* _Exercise description_: Every line from the one with "ML-DFT (r2SCAN) gives Mn3NiGe3Au5" to the one with "ML-DFT (r2SCAN) predicts that Y2ZrSbN", including those two, is to be copied exactly; all other lines of the entries below are left out.

=======

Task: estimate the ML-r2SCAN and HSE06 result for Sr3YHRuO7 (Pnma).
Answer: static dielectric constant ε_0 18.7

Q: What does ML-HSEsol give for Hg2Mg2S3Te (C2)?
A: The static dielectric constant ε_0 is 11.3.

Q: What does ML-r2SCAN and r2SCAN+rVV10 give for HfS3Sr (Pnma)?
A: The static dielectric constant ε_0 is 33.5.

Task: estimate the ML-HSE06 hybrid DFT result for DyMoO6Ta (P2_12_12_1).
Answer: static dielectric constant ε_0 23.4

=======

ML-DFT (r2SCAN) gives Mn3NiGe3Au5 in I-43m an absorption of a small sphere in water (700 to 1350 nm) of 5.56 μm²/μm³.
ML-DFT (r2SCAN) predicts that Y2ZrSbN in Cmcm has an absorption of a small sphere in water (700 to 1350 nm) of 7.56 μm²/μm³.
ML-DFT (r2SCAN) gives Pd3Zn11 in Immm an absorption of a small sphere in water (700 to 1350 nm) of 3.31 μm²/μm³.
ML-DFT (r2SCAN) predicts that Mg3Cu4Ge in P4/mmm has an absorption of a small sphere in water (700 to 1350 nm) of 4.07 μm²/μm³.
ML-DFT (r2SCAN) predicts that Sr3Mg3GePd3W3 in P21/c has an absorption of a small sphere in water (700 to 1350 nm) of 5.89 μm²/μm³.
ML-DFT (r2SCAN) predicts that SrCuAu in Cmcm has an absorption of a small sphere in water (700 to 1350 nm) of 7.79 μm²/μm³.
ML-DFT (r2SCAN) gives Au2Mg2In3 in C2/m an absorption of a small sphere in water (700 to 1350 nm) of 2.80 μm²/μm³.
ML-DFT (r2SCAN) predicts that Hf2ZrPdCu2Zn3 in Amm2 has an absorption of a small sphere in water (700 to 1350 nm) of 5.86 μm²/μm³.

=======

* _Problem solution_:
ML-DFT (r2SCAN) gives Mn3NiGe3Au5 in I-43m an absorption of a small sphere in water (700 to 1350 nm) of 5.56 μm²/μm³.
ML-DFT (r2SCAN) predicts that Y2ZrSbN in Cmcm has an absorption of a small sphere in water (700 to 1350 nm) of 7.56 μm²/μm³.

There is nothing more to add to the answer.